| What the task asks |
From the listing below, copy each line that contains the word "averaged".

***

Estimates, from a fitted model

Columns: ML-estimated heat of formation [eV/atom]; ML-estimated average atomic volume [Å³]
ThSnO4: -3.08, 13.71
Au5Th: -0.41, 19.56
Cs2ThI6 [Fm-3m]: -1.65, 47.0
U2GeSe10H4: -0.62, 23.5
In5U3: -0.23, 25.0
U3Ge: -0.25, 21.1
LuPuClO3: -3.44, 15.95
Y2.89Th0.11Fe5O12: -2.60, 11.91
PaH3I8: -0.62, 35.4
U1.47Ti1.53O6: -3.53, 12.48
PaPr3SO6: -3.66, 16.32
Th2Ta [Fd-3m]: -0.02, 27.5
ThLuIn5 [P4/mmm]: -0.46, 25.4
Fe6PuRb2Na: 0.15, 22.8
PaO13: -0.65, 15.38
Pu2TiCl8: -2.27, 24.7
UHf2O6: -3.76, 12.73
Y2.9Th0.1Fe5O12 [Ia-3d]: -2.60, 11.90
Th2Ge5: -0.59, 21.7
Ir7Th2: -0.66, 17.89
OPo: -0.71, 19.02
formula  symmetry  system  functional  remark  result
TiW2O6  Pbcn  -  ML-r2SCAN+U  -  compression modulus 225 GPa
BaCaMg2Co2As4O16  R3m  -  ML-r2SCAN+U  without LO-TO splitting  ω_max(Γ) 910 1/cm
GdZn2PO6  P-1  (102) face  an ML model of the study of adsorption in HSE06+D4 (starting from r2SCAN's structures)  -  HSE06-D4 Ead of H 0.90 eV
In0.125Al0.875As0.125P0.875/ZnS on GaP(001)  -  -  ML-HSE06 + spin-orbit coupling  this method failed a lab check  valence band lineup (first layer measured from the second layer) 0.84 eV
Sr2PtO4  P42/ncm  (001) face  ML-r2SCAN  -  VBM depth below vacuum 2.81 eV
Ti20.5B15.4O64.1 glass  -  -  ML-r2SCAN with HSE06's shift  a learned potential made the glass; this method failed a lab check  predicted Tauc optical gap 4.18 eV
Tb3Ni13B2  P6/mmm  -  ML-r2SCAN  -  compression modulus 171 GPa
sulvanite-type copper vanadium selenide  -  native Se interstitial (Se_i)  ML-r2SCAN with HSE06 band edges  further charges may be stable  acceptor ionization energy (1-/0) 1.34 eV
junction between SrSn0.5Ge0.5O3 and KNbO3, (001) orientation, at the in-plane lattice constant of KTaO3  -  -  an ML model of a dielectric-dependent hybrid + spin-orbit coupling  this method failed a lab check  conduction band lineup (second layer measured from the first layer) -0.26 eV
Ge/In0.25Al0.75As on InP(001)  -  -  ML-HSE06 + spin-orbit coupling  this method failed a lab check  conduction band lineup (second layer measured from the first layer) 0.58 eV
Mg6Fe23Sb16Rh6  P4/mmm  -  ML-r2SCAN  -  compression modulus 96 GPa
Ca3AlSb3  P63/m  (0001) face  ML-r2SCAN  -  VBM depth below vacuum 4.30 eV
HfSn2O6  Pnnm  -  ML-HSE06  -  predicted VBM–CBM gap 3.69 eV
crystalline Nb3ScC4 in contact with amorphous HfO2  -  -  ML-r2SCAN  a learned potential made the glass; this method failed a lab check  metal gate effective work function 4.12 eV
monolayer SnS on AuIn2(111)  -  -  ML-r2SCAN+rVV10 with HSE06 band edges  this method failed a lab check  n-SBH 0.83 eV
Sr2NbN3  C2/c  -  ML-r2SCAN  -  r2SCAN high-frequency relative permittivity 5.45
Au(111) on Ta2O5(100) (B-type pentoxide structure)  -  -  ML-r2SCAN+rVV10 with HSE06 band edges  -  n-SBH 0.85 eV
SrRu2GeAs  I4mm  -  ML-r2SCAN  -  compression modulus 88 GPa
KBa7Bi3Te3  R3  (10-11) face  ML-r2SCAN+rVV10  -  VBM depth below vacuum 3.26 eV
Ba2HgF6  Cmce  (110) surface, from the bulk band edges  ML-r2SCAN  -  VBM depth below vacuum 6.49 eV
AgCuAl2O4  P-6m2  S on Al's site, in the growth that favours it most  ML-r2SCAN with HSE06 band edges  further charges may be stable  midgap formation energy 3.76 eV
Si23.9B18.8O19.5N37.8 glass  -  -  ML-r2SCAN  a learned potential made the glass  static dielectric constant 5.97
NaBeP  P63/mmc  -  ML-HSE06 with spin-orbit coupling where it matters, averaged at 300 K  -  HSE06 mean hole effective mass mh* 0.48 mₑ
lithium cobalt phosphate  Pnma  neutral vacancy on the O sublattice (VO), oxygen chemical potential at its upper limit  ML-r2SCAN+U  -  E_form 4.98 eV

Learned estimates of DFT results for known or invented materials (not calculations):

Crystal; Symmetry; Theory; Hydrostatic bulk modulus [GPa]
SrDy2S4; Pnma; ML-DFT-r2SCAN; 63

Formula; Symmetry; Theory; Electronic polarisability [Å³ per formula unit]
BaSi7N10; #1; ML-DFT-HSE06; 26.2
Estimates, from a fitted model

# ML-estimated Vickers hardness H_V [GPa]; ML-estimated Debye temperature θ_D [K]; ML-estimated bulk modulus K [GPa]
Cs3Ho2I9 0.62 108 11.9
Ti0.2Al0.8C 14 802 187
LuRe2 10 253 226
Sm3Al5O12 15 638 181
Hf4ZnN3 (P63/mmc) 7.4 402 214
AgBaPrS3 2.2 248 53
monoclinic BiKS6Sb2 (#4) 1.1 187 23.8
Al2O7Sn2 14 618 219
AuIn 1.4 155 80
TlCuSnS3 1.4 201 33.9
Ge6Hf4Rh7 7.9 350 191
LiPrS3Sr 2.7 304 52
SiTa2 16 388 221
Mn2.66Rh4.6Pd0.4B2 6.9 361 210
C3HfMoZr 21 616 255
Ti3B3.97Al0.03 26 975 223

Values estimated by a neural network for real and hypothetical materials

With ML-r²SCAN, we obtain for orthorhombic Mo<sub>2</sub>GaSrK<sub>4</sub>S<sub>11</sub> in Pnma, orthorhombic a shear modulus G of 9 GPa. With ML-r2SCAN+U, we obtain for BaInVF6 in P3m1 a m<sub>h</sub>* of 5 m0.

Approximate values from a learned model for possibly hypothetical materials (not first-principles results).

With ML-r2SCAN+rVV10 with HSE06 band edges, we obtain for P42/mnm ZnSb2O6(100) on Fm-3m PbSe(100) a ΔE_v (film relative to the substrate) of -3.3 eV.
Calculations on the Ga impurity in Cu at T = 750 K with ML-r2SCAN yield a free energy of grain boundary segregation of -0.2 eV.
With ML-HSE06, we obtain for Ba4CoTa10O30 (space group Pnma, No. 62) a predicted band gap of 3.7 eV.
Calculations on CaSnO3/Y0.5La0.5ScO3 grown on LaScO3(001) with an ML model of a dielectric-dependent hybrid + SOC (remark: this method failed a lab check) yield a ΔE_v (first layer relative to the second layer) of -0.8 eV.
With ML-r2SCAN, we obtain for Ta23In8B2P6 (space group Fm-3m) a heat of formation of -0.4 eV/atom.
With ML-r2SCAN+rVV10, we obtain for Lu(HSeO3)(SeO3)·2H2O (space group P212121, No. 19) a hole eff. mass of 7 m0.
Calculations on GdScO3(110) (Pnma)/ZnIn2Te4(100) (I-4) with ML-r2SCAN+rVV10 with HSE06 band edges (remark: 4f levels left out) yield a ΔE_v (film relative to the substrate) of -1.6 eV.
With an ML model of a dielectric-dependent hybrid + SOC, we obtain for PbHf0.5Zr0.5O3/SrZrO3 grown on LaScO3(001) (remark: this method failed a lab check) a ΔE_c (second layer relative to the first layer) of 1.3 eV.
With ML-r2SCAN, quasi-harmonic to first order, we obtain for Tc2N (space group P-31m, No. 162) a direction-averaged linear expansion coefficient α_L(300 K) computed with the r2SCAN functional of 6 ppm/°C.
With ML-r2SCAN, we obtain for CuInHfS3 (space group P21/m, No. 11) a predicted band gap of 0.9 eV.
With an ML model of the study of adsorption in HSE06+D4 (starting from r2SCAN's structures), we obtain for the (101) V2SiSe5 surface (space group P21/m, No. 11) a HSE06-D4 adsorption energy of CO of -0.5 eV.
With ML-HSE06, we obtain for Ga on Ge's site in Sr2SnGeTe4 (space group R-3m) (remark: further charges may be stable) a (+1/0) level relative to the valence band maximum of 0.6 eV.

* SiGe(110)/Zr₅Si₃ interface: ML-r2SCAN with HSE06 band edges (remark: this method failed a lab check) electron barrier 0.55 eV
* gallium boride Ga₂B₃ in Cmcm, #63, (131) surface: ML-RPBE adsorption energy of CO by RPBE -0.70 eV
* BaLaMg₂Ru intermetallic in P4/mmm, #123: ML-r2SCAN formation energy -0.10 eV per atom
* TiCuSn intermetallic in P6₃mc, #186, (10-12) surface: ML-RPBE adsorption energy of OH by RPBE -1.51 eV
* Si(001)/WRh₃ interface, with interfacial Te: ML-r2SCAN interface energy -0.38 J/m²
* barium gallium tin hydride BaGaSnH in P3m1, #156, Ga-site Mg (Mg_Ga): ML-r2SCAN with HSE06 band edges (remark: further charges may be stable) transition level above valence band (0/-1) 0.01 eV
* AlNbO4 in C2/m, N on O's site: ML-HSE06 (remark: further charges may be stable) transition level above valence band (+1/0) 1.16 eV
* ordered HfSe₀.₅S₁.₅ in Pm, #6, S vacancy defect (Vac_S): ML-HSE06 (remark: further charges may be stable) transition level above valence band (0/-1) 1.80 eV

Estimates, from a fitted model

Columns: ML-estimated fundamental band gap [eV]; ML-estimated volume per atom [Å³]; ML-estimated thermal conductivity [W m⁻¹ K⁻¹]
RbNiI₃ (space group P6₃/mmc): 1.48 35.2 0.66
Ba₃B₂O₆: 5.45 15.79 2.27
MoSe₁.₅₅Te₀.₄₅: 1.43 21.2 16.6
Cu₀.₅GePb₁.₇₅S₃.₆Se₀.₄: 1.50 23.7 0.52
Ba₃Tl₂Te₄: 1.87 39.6 0.80
Ba₅Eu₈Mn₄O₂₁: 2.18 14.82 2.88
Ba₄Ti₃O₁₀ (space group I4/mmm): 3.30 13.97 1.82
YbMgAlMo₂O₁₀: 3.44 13.11 2.79
Ca0.78Ba0.22S: 4.07 25.3 4.81
Ge₀.₇₂Sr₀.₂₈S: 2.03 23.3 1.14
CeAgS₂: 1.70 22.6 1.06
(NH4)2CuBr4: 2.21 14.05 1.23
Cd3SrS4: 2.58 23.7 1.84
Al0.68Ga1.32O3 (space group C2/m): 5.38 10.01 12.3
O₀.₉₃S₀.₀₇Zn (space group P6₃mc): 3.12 12.50 14.9
SiAs₃Se₂: 1.41 25.4 2.53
According to ML-r2SCAN and r2SCAN+rVV10, Cs(NH3)I (space group Cmc21) has an electronic permittivity of 2.8.

According to ML-HSE06, CdMnTeO6 (space group P312) has an electronic permittivity of 4.5.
# Machine-learning estimates

ML-DFT-r2SCAN gives the (110) surface of (NH4)2NaGaF6 [Fm-3m] an ionization energy of 8.37 eV.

Compound; Space group; Method; Remark; top zone-centre optical mode [1/cm]
MgCd2Se3; Imm2; ML-r2SCAN+rVV10; without LO-TO splitting; 285
Bi3Ag2Y3Sb4Te4; Cm; ML-HSEsol; without LO-TO splitting; 181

orthorhombic Cu3AsTe4 in Pmn21, #31 by ML-DFT-r2SCAN -> plasma energy 1.81 eV
YCr2Co3N6 in P3221 by ML-r²SCAN, from the Fermi surface -> average plasma frequency 0.92 eV
rhombohedral Y3Rh3Sb in R-3m, #166 by ML-DFT-r2SCAN -> plasma energy 3.07 eV
Zn2LaAu2 in P42/mnm by ML-DFT-r2SCAN -> Drude plasma frequency calculated with r2SCAN 4.05 eV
# Surrogate-model predictions (not calculations)

Formula; Symmetry; System; Theory; Result
TiGe₂₃N₃₂; P4̄3m, No. 215; -; ML-r²SCAN; high-frequency dielectric constant ε∞ (r2SCAN) 5.8
C₁₄H₁₈ClNO₃; C2, No. 5; vacancy-mediated oxygen self-diffusion, ion charge: -2, path: the easiest; ML-HSE06 on a learned potential's paths; Em 1.1 eV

***

| The completed task |
NaBeP  P63/mmc  -  ML-HSE06 with spin-orbit coupling where it matters, averaged at 300 K  -  HSE06 mean hole effective mass mh* 0.48 mₑ
With ML-r2SCAN, quasi-harmonic to first order, we obtain for Tc2N (space group P-31m, No. 162) a direction-averaged linear expansion coefficient α_L(300 K) computed with the r2SCAN functional of 6 ppm/°C.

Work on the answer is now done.